* _Problem_:
Repeat nothing but the lines below running from the one containing "A: The forming H–I bond length is 1.73" to the one containing "Answer: forming H–I bond length 1.68". Keep both end lines.

* _Extracted data entries_:
Computed values

Task: estimate the ωB97X-D3(BJ) result for the gas-phase addition reaction of MoOCl4 with HI giving Mo(OH)Cl4I.
Answer: H···I distance for the cleaved bond in the product 2.66 Å, Mayer's bond order for the ruptured hydrogen-iodine bond in the reaction product 0.04, interatomic distance R(Mo-I) of the newly created bond in the product 2.70 Å, Mayer's bond order for the new molybdenum-iodine bond in the reaction product 1.14, interatomic distance R(H-O) of the newly created bond in the product 0.97 Å and Mayer's bond order for the new hydrogen-oxygen bond in the reaction product 0.91

Q: What does ωB97X-D3(BJ) give for the gas-phase silyl-transfer TS leading from the reactants SiH2I2 and SiH4 to the products SiH3SiH2I and HI (singlet PES)?
A: The forming H–I bond length is 2.12 Å and the Mayer bond order of the incipient H···I bond is 0.26.

Q: What does ωB97X-D3(BJ) give for the pre-reaction complex in the gas-phase reaction of HfI4 with Si(OOH)(OSiH3)3 to give Hf(OOSi(OSiH3)3)I3 and HI (singlet; second reactant: a molecular model of a hydroperoxide; surface modeled: silica)?
A: The d(H–I) for the bond formed by the reaction is 2.52 Å and the H–I Mayer BO (bond made in the reaction) is 0.10.

Q: What does ωB97X-D3(BJ) give for the TS for the gas-phase reaction of HfI4 with SiH3OH to give Hf(OSiH3)I3 and HI (singlet path; second reactant: a molecular model of a lone silanol, in its smallest model; surface modeled: silica)?
A: The forming H–I bond length is 1.74 Å and the Mayer bond order of the incipient H···I bond is 0.72.

Task: estimate the ωB97X-D3(BJ) result for the gas-phase reaction HfI4 + SiH3NHSiH3 → Hf(N(SiH3)2)I3 + HI (second reactant: a molecular model of an imide bridge; surface modeled: silicon nitride).
Answer: distance between the newly bonded H and I atoms in the second product 1.61 Å and H–I Mayer bond order in the second product (new bond) 0.99

Task: estimate the ωB97X-D3(BJ) result for the TaI5 + N2H4 → Ta(NH2NH)I4 + HI TS (protolysis, gas phase) (step 2 of 2 on the singlet surface).
Answer: d(H–I) for the bond formed by the reaction 1.72 Å and H–I Mayer BO (bond made in the reaction) 0.80

Q: What does ωB97X-D3(BJ) give for the TiI4 + HCl → TiClI3 + HI TS (protolysis, gas phase) (singlet PES)?
A: The forming H–I bond length is 1.80 Å and the Mayer bond order of the incipient H···I bond is 0.57.

Task: estimate the ωB97X-D3(BJ) result for the gas-phase addition reaction of MoO2Br2 with HI giving MoO(OH)Br2I.
Answer: H···I distance for the cleaved bond in the product 2.84 Å, Mayer's bond order for the ruptured hydrogen-iodine bond in the reaction product 0.00, interatomic distance R(Mo-I) of the newly created bond in the product 2.69 Å, Mayer's bond order for the new molybdenum-iodine bond in the reaction product 1.03, interatomic distance R(H-O) of the newly created bond in the product 0.97 Å and Mayer's bond order for the new hydrogen-oxygen bond in the reaction product 0.93

Task: estimate the ωB97X-D3(BJ) result for the transition structure for Mo(OH)F4I formation by gas-phase addition of HI to MoOF4 (singlet PES).
Answer: breaking hydrogen–iodine bond distance 1.84 Å, H-I Mayer bond order (breaking bond) 0.57, forming Mo–I bond length 2.92 Å, Mayer bond order of the incipient Mo···I bond 0.76, forming H–O bond length 1.28 Å and Mayer bond order of the incipient H···O bond 0.34

Q: What does ωB97X-D3(BJ) give for the transition structure of the gas-phase HfI4 + Si(OH)(OSiH3)3 → Hf(OSi(OSiH3)3)I3 + HI reaction (singlet path; second reactant: a molecular model of a lone silanol; surface modeled: silica) (remark: another of the model's groups binds in the highest saddle, which may lie too low)?
A: The forming H–I bond length is 1.73 Å and the Mayer bond order of the incipient H···I bond is 0.72.

Task: estimate the ωB97X-D3(BJ) result for the transition state of the gas-phase protolysis TiI4 + HCOOH → Ti(HCOO)I3 + HI (singlet path).
Answer: forming H–I bond length 1.68 Å and Mayer bond order of the incipient H···I bond 0.81

Q: What does ωB97X-D3(BJ) give for the encounter complex in the gas-phase protolytic reaction of TiI4 with CH3OH yielding Ti(CH3O)I3 and HI (calculated as a singlet)?
A: The d(H–I) for the bond formed by the reaction is 2.70 Å and the H–I Mayer BO (bond made in the reaction) is 0.04.

Task: estimate the ωB97X-D3(BJ) result for the encounter complex in the gas-phase protolytic reaction of TaI5 with HCOOH yielding Ta(HCOO)I4 and HI (calculated as a singlet).
Answer: d(H–I) for the bond formed by the reaction 2.42 Å and H–I Mayer BO (bond made in the reaction) 0.15

Task: estimate the ωB97X-D3(BJ) result for the transition structure of the gas-phase HfI4 + Si(NH2)(OSiH3)3 → Hf(NHSi(OSiH3)3)I3 + HI reaction (singlet path; second reactant: a molecular model of an amino group on oxide; surface modeled: silicon oxynitride) (remark: another of the model's groups binds in the highest saddle, which may lie too low).
Answer: forming H–I bond length 1.66 Å and Mayer bond order of the incipient H···I bond 0.81

Q: What does ωB97X-D3(BJ) give for the transition state of the gas-phase silylation TiI4 + SiHCl3 → Ti(SiCl3)I3 + HI (singlet path)?
A: The forming H–I bond length is 1.66 Å and the Mayer bond order of the incipient H···I bond is 0.73.

Q: What does ωB97X-D3(BJ) give for the TS of the protolysis TiI4(g) + HN(CH3)2(g) → Ti(N(CH3)2)I3(g) + HI(g) (singlet PES)?
A: The forming H–I bond length is 1.85 Å and the Mayer bond order of the incipient H···I bond is 0.72.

* _Solution to this task_:
A: The forming H–I bond length is 1.73 Å and the Mayer bond order of the incipient H···I bond is 0.72.

Task: estimate the ωB97X-D3(BJ) result for the transition state of the gas-phase protolysis TiI4 + HCOOH → Ti(HCOO)I3 + HI (singlet path).
Answer: forming H–I bond length 1.68 Å and Mayer bond order of the incipient H···I bond 0.81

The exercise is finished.